▸ What is needed
Find where "c) 7.9 m_e |" appears in the records below, then return that line and every later line exactly, stopping only at the last line.
━━━ Given data
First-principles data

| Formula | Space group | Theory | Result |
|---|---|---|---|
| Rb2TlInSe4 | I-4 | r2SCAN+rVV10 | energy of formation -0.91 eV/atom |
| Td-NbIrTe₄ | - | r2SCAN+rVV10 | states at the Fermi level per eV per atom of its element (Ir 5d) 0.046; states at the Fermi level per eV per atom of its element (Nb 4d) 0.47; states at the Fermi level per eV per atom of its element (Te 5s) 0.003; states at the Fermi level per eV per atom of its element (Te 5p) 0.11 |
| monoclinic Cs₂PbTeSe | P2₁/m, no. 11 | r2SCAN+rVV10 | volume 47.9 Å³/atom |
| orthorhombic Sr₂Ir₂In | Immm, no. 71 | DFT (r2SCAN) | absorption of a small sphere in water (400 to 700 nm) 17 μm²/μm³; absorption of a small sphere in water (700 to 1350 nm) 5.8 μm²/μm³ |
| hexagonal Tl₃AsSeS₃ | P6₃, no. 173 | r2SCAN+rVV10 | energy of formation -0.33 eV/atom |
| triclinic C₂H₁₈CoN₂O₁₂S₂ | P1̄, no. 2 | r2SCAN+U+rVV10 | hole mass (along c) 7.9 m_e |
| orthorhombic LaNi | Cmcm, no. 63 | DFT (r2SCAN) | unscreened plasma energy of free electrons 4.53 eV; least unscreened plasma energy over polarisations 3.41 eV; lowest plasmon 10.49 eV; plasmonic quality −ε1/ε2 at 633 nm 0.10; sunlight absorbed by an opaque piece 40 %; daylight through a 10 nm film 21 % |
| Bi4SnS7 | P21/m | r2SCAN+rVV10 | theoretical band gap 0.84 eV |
━━━━━━
▸ Task output
| triclinic C₂H₁₈CoN₂O₁₂S₂ | P1̄, no. 2 | r2SCAN+U+rVV10 | hole mass (along c) 7.9 m_e |
| orthorhombic LaNi | Cmcm, no. 63 | DFT (r2SCAN) | unscreened plasma energy of free electrons 4.53 eV; least unscreened plasma energy over polarisations 3.41 eV; lowest plasmon 10.49 eV; plasmonic quality −ε1/ε2 at 633 nm 0.10; sunlight absorbed by an opaque piece 40 %; daylight through a 10 nm film 21 % |
| Bi4SnS7 | P21/m | r2SCAN+rVV10 | theoretical band gap 0.84 eV |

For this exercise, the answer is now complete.